# What the task asks
Output the data in full and exactly as presented.

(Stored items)
None of the values below was calculated or measured; each is a machine-learned estimate of what the named method would yield. Some random noise has been added.

For reference, the ML-HSE06 binding energy (drop in energy from two distant neutral defects to one neutral pair) for a pair of adjacent defects in Ga2O3 comprising W substituting for Ga and an interstitial Li atom is -0.1 eV.
In the ML-HSE06 description of the nearest-neighbour pair of a vacancy left by a missing Zr atom and a single Au interstitial in ZrSiO4 (remark: all defects neutral), the defect-pair binding energy is 9.0 eV.
Q: What is the ML-HSE06 neutral-state binding energy for CdTe (F-43m) with interstitial Co sitting right next to the Zn_i defect? A: 1.6 eV.
The pair binding strength (energy by which the neutral pair lies below its separate neutral constituents) that ML-HSE06 assigns to the Ni_i defect immediately neighbouring a single Bi atom replacing Cu in cuprite Cu2O is about 1.22 eV.
The ML-HSE06 result for the defect binding energy (pair and separate parts all uncharged, positive means bound) of interstitial C adjacent to one Mn atom in an interstitial position in GaN (P63mc) is 3.86 eV.
The value we adopt for the ML-HSE06 defect binding energy (pair and separate parts all uncharged, positive means bound) of an interstitial Al atom next to a single Mn interstitial in GaSb (F-43m) is 2.09 eV.
In this work, the neutral complex binding energy for W at an interstitial site immediately neighbouring Sc on the Al sublattice in zinc-blende AlAs at the ML-HSE06 level is 0.63 eV.

These calculated values have been blurred a little, so none is exact.

Result for the I-42d CuAlTe2(001)/F-43m GaP(100) heterointerface, approximate r²SCAN+rVV10 with HSE06 band edges level, conduction offset (film less substrate): -0.58 eV.
According to approximate r²SCAN+rVV10 with HSE06 band edges, the conduction offset (film less substrate) for F-43m TaRuSb(110) on R3c BiAlO3(11-20) equals about 0.34 eV.
Note that the approximate r²SCAN+rVV10 with HSE06 band edges conduction offset (film less substrate) for the P4_2/n Ag4SiO4(110)/P2_12_12_1 ZnO2H2(001) heterointerface is -1.29 eV.
For a system consisting of the R-3m Bi2Se3(0001)/Cmc2_1 Ag2GeS3(100) heterointerface, the approximate r²SCAN+rVV10 with HSE06 band edges conduction offset (film less substrate) is about -1.37 eV.
Here the conduction offset (film less substrate) for the I4mm Pb2ZrTiO6(100) [perovskite (110)]/R3m BaTiO3(11-20) heterointerface is given by approximate r²SCAN+rVV10 with HSE06 band edges as about 0.73 eV.
Within approximate r²SCAN+rVV10 with HSE06 band edges, the conduction offset (film less substrate) for the R-3m CuAlO2(01-12)/I4/mcm RbN3(112) heterointerface comes to -0.30 eV.
Approximate r²SCAN+rVV10 with HSE06 band edges | the R-3c InF3(10-14)/Ia-3 Y2O3(110) heterointerface | conduction offset (film less substrate) | -2.15 eV
As for P63mc ZnS(0001)A [4H polytype] on R-3m TlErS2(0001) (remark: 4f levels left out), the conduction offset (film less substrate) with approximate r²SCAN+rVV10 with HSE06 band edges comes out at 0.1 eV.
For a system consisting of the Pnma YScO3(100)/Pm-3m PbTiO3(110) heterointerface, the approximate r²SCAN+rVV10 with HSE06 band edges conduction offset (film less substrate) is about 3.0 eV.
The predicted conduction offset (film less substrate) for the Ia-3 Y2O3(110)/P-4m2 InGaSb2(112) [zincblende (110)] heterointerface, using approximate r²SCAN+rVV10 with HSE06 band edges, is 3.05 eV.
Density functional theory with approximate r²SCAN+rVV10 with HSE06 band edges puts the conduction offset (film less substrate) for the R-3m Al4C3(0001)/Aem2 Bi2TeO5(100) heterointerface at about 1.6 eV.
The approximate r²SCAN+rVV10 with HSE06 band edges data give the conduction offset (film less substrate) for the Pnnm InS(100)/P-4m2 Ga2AsP(100) [zincblende (110)] heterointerface as -1.4 eV.
At the approximate r²SCAN+rVV10 with HSE06 band edges level, the conduction offset (film less substrate) for the R-3 BiI3(0001)/Pnnm InS(010) heterointerface is about -0.31 eV.
Evaluating the conduction offset (film less substrate) for the I-42m Cu2CdGeTe4(110)/R-3m KBiS2(10-14) heterointerface with approximate r²SCAN+rVV10 with HSE06 band edges gives about 0.31 eV.
We used a machine-learned model to estimate what the named method would give for every value below; these are not calculations or measurements. Some random noise has been added.

For copper(111) on hafnium oxide (111) (baddeleyite structure) with 1.2e15 manganese atoms per square centimetre where the two meet (remark: not checked against measurements), the relaxed work of adhesion expected from ML-estimated r2SCAN is about 1.8 J/m2.
What does ML-estimated r2SCAN+rVV10 give for the relaxed work of adhesion of the copper(111)/Al-terminated Nb2AlC(0001) (211 MAX structure) junction incorporating a sheet density of 8.0e14 phosphorus atoms per cm² (remark: this method has passed no lab check, and failed one on pairs that react)? 2.0 J/m2.
With exchange and correlation described by ML-estimated r2SCAN+rVV10, the relaxed work of separation (impurity left on the energetically preferred surface) for the gold(111)/Mo-terminated molybdenum diboride (0001) (rhombohedral molybdenum diboride structure) stack with 3.6 chlorine atoms per square nanometre between the layers (remark: this method has passed no lab check, and failed one on pairs that react) is about 1.3 J/m2.
Checked the ML-estimated r2SCAN work of separation for scandium oxide (110) (bixbyite structure) covered first with titanium at 1.75 monolayer coverage and then with antimony(0001) (remark: not checked against measurements) and got about 0.4 J/m2.
The ML-estimated r2SCAN+rVV10 value of the work of separation (relaxed separated slabs minus the joined interface, per unit area, with the impurity on its preferred side) for an interface holding a sheet density of 3.6e14 titanium atoms per cm² between tungsten(110) and N-terminated tantalum nitride (11-21) (ε-TaN structure) (remark: this method has passed no lab check, and failed one on pairs that react) is 3.4 J/m2.
Modelling the iridium(001)/gallium oxide (100) (β-gallia structure) interface with 3/4 ML of oxygen (remark: not checked against measurements) with ML-estimated r2SCAN, one finds that the interfacial work of separation (both surfaces relaxed, impurity retained by the one that binds it more strongly) is 0.1 J/m2.
The interfacial work of separation obtained with ML-estimated r2SCAN for cerium(111) in contact with zirconium carbide (001) (rock salt structure) across an interface containing a sheet density of 1.3e15 oxygen atoms per cm² (remark: not checked against measurements) is 1.1 J/m2.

# Exercise output
None of the values below was calculated or measured; each is a machine-learned estimate of what the named method would yield. Some random noise has been added.

For reference, the ML-HSE06 binding energy (drop in energy from two distant neutral defects to one neutral pair) for a pair of adjacent defects in Ga2O3 comprising W substituting for Ga and an interstitial Li atom is -0.1 eV.
In the ML-HSE06 description of the nearest-neighbour pair of a vacancy left by a missing Zr atom and a single Au interstitial in ZrSiO4 (remark: all defects neutral), the defect-pair binding energy is 9.0 eV.
Q: What is the ML-HSE06 neutral-state binding energy for CdTe (F-43m) with interstitial Co sitting right next to the Zn_i defect? A: 1.6 eV.
The pair binding strength (energy by which the neutral pair lies below its separate neutral constituents) that ML-HSE06 assigns to the Ni_i defect immediately neighbouring a single Bi atom replacing Cu in cuprite Cu2O is about 1.22 eV.
The ML-HSE06 result for the defect binding energy (pair and separate parts all uncharged, positive means bound) of interstitial C adjacent to one Mn atom in an interstitial position in GaN (P63mc) is 3.86 eV.
The value we adopt for the ML-HSE06 defect binding energy (pair and separate parts all uncharged, positive means bound) of an interstitial Al atom next to a single Mn interstitial in GaSb (F-43m) is 2.09 eV.
In this work, the neutral complex binding energy for W at an interstitial site immediately neighbouring Sc on the Al sublattice in zinc-blende AlAs at the ML-HSE06 level is 0.63 eV.

These calculated values have been blurred a little, so none is exact.

Result for the I-42d CuAlTe2(001)/F-43m GaP(100) heterointerface, approximate r²SCAN+rVV10 with HSE06 band edges level, conduction offset (film less substrate): -0.58 eV.
According to approximate r²SCAN+rVV10 with HSE06 band edges, the conduction offset (film less substrate) for F-43m TaRuSb(110) on R3c BiAlO3(11-20) equals about 0.34 eV.
Note that the approximate r²SCAN+rVV10 with HSE06 band edges conduction offset (film less substrate) for the P4_2/n Ag4SiO4(110)/P2_12_12_1 ZnO2H2(001) heterointerface is -1.29 eV.
For a system consisting of the R-3m Bi2Se3(0001)/Cmc2_1 Ag2GeS3(100) heterointerface, the approximate r²SCAN+rVV10 with HSE06 band edges conduction offset (film less substrate) is about -1.37 eV.
Here the conduction offset (film less substrate) for the I4mm Pb2ZrTiO6(100) [perovskite (110)]/R3m BaTiO3(11-20) heterointerface is given by approximate r²SCAN+rVV10 with HSE06 band edges as about 0.73 eV.
Within approximate r²SCAN+rVV10 with HSE06 band edges, the conduction offset (film less substrate) for the R-3m CuAlO2(01-12)/I4/mcm RbN3(112) heterointerface comes to -0.30 eV.
Approximate r²SCAN+rVV10 with HSE06 band edges | the R-3c InF3(10-14)/Ia-3 Y2O3(110) heterointerface | conduction offset (film less substrate) | -2.15 eV
As for P63mc ZnS(0001)A [4H polytype] on R-3m TlErS2(0001) (remark: 4f levels left out), the conduction offset (film less substrate) with approximate r²SCAN+rVV10 with HSE06 band edges comes out at 0.1 eV.
For a system consisting of the Pnma YScO3(100)/Pm-3m PbTiO3(110) heterointerface, the approximate r²SCAN+rVV10 with HSE06 band edges conduction offset (film less substrate) is about 3.0 eV.
The predicted conduction offset (film less substrate) for the Ia-3 Y2O3(110)/P-4m2 InGaSb2(112) [zincblende (110)] heterointerface, using approximate r²SCAN+rVV10 with HSE06 band edges, is 3.05 eV.
Density functional theory with approximate r²SCAN+rVV10 with HSE06 band edges puts the conduction offset (film less substrate) for the R-3m Al4C3(0001)/Aem2 Bi2TeO5(100) heterointerface at about 1.6 eV.
The approximate r²SCAN+rVV10 with HSE06 band edges data give the conduction offset (film less substrate) for the Pnnm InS(100)/P-4m2 Ga2AsP(100) [zincblende (110)] heterointerface as -1.4 eV.
At the approximate r²SCAN+rVV10 with HSE06 band edges level, the conduction offset (film less substrate) for the R-3 BiI3(0001)/Pnnm InS(010) heterointerface is about -0.31 eV.
Evaluating the conduction offset (film less substrate) for the I-42m Cu2CdGeTe4(110)/R-3m KBiS2(10-14) heterointerface with approximate r²SCAN+rVV10 with HSE06 band edges gives about 0.31 eV.
We used a machine-learned model to estimate what the named method would give for every value below; these are not calculations or measurements. Some random noise has been added.

For copper(111) on hafnium oxide (111) (baddeleyite structure) with 1.2e15 manganese atoms per square centimetre where the two meet (remark: not checked against measurements), the relaxed work of adhesion expected from ML-estimated r2SCAN is about 1.8 J/m2.
What does ML-estimated r2SCAN+rVV10 give for the relaxed work of adhesion of the copper(111)/Al-terminated Nb2AlC(0001) (211 MAX structure) junction incorporating a sheet density of 8.0e14 phosphorus atoms per cm² (remark: this method has passed no lab check, and failed one on pairs that react)? 2.0 J/m2.
With exchange and correlation described by ML-estimated r2SCAN+rVV10, the relaxed work of separation (impurity left on the energetically preferred surface) for the gold(111)/Mo-terminated molybdenum diboride (0001) (rhombohedral molybdenum diboride structure) stack with 3.6 chlorine atoms per square nanometre between the layers (remark: this method has passed no lab check, and failed one on pairs that react) is about 1.3 J/m2.
Checked the ML-estimated r2SCAN work of separation for scandium oxide (110) (bixbyite structure) covered first with titanium at 1.75 monolayer coverage and then with antimony(0001) (remark: not checked against measurements) and got about 0.4 J/m2.
The ML-estimated r2SCAN+rVV10 value of the work of separation (relaxed separated slabs minus the joined interface, per unit area, with the impurity on its preferred side) for an interface holding a sheet density of 3.6e14 titanium atoms per cm² between tungsten(110) and N-terminated tantalum nitride (11-21) (ε-TaN structure) (remark: this method has passed no lab check, and failed one on pairs that react) is 3.4 J/m2.
Modelling the iridium(001)/gallium oxide (100) (β-gallia structure) interface with 3/4 ML of oxygen (remark: not checked against measurements) with ML-estimated r2SCAN, one finds that the interfacial work of separation (both surfaces relaxed, impurity retained by the one that binds it more strongly) is 0.1 J/m2.
The interfacial work of separation obtained with ML-estimated r2SCAN for cerium(111) in contact with zirconium carbide (001) (rock salt structure) across an interface containing a sheet density of 1.3e15 oxygen atoms per cm² (remark: not checked against measurements) is 1.1 J/m2.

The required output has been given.